# What you have to do
Every record must be written out once more, with nothing added or omitted.

# Information shown
First-principles data

crystal, space group, method, remark, result
monoclinic CuSb₃Sn₂, Cc, RPBE, −0.47 eV on another face, RPBE adsorption energy of COOH -0.23 eV
tetragonal O₈PbThV₂, I4̄m2, r²SCAN, -, computed band gap 2.53 eV
tetragonal Hf₃Mg₅, P4/mmm, r²SCAN, -, calculated density 6.14 g cm⁻³; energy relative to the most stable decomposition products 28 meV per atom; E_coh per atom 3.46 eV/atom; N(EF) 0.68 per eV per atom
monoclinic AsCu₃SSe₃, Cm, r²SCAN, -, E_form -0.21 eV/atom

# Response to this task
First-principles data

crystal, space group, method, remark, result
monoclinic CuSb₃Sn₂, Cc, RPBE, −0.47 eV on another face, RPBE adsorption energy of COOH -0.23 eV
tetragonal O₈PbThV₂, I4̄m2, r²SCAN, -, computed band gap 2.53 eV
tetragonal Hf₃Mg₅, P4/mmm, r²SCAN, -, calculated density 6.14 g cm⁻³; energy relative to the most stable decomposition products 28 meV per atom; E_coh per atom 3.46 eV/atom; N(EF) 0.68 per eV per atom
monoclinic AsCu₃SSe₃, Cm, r²SCAN, -, E_form -0.21 eV/atom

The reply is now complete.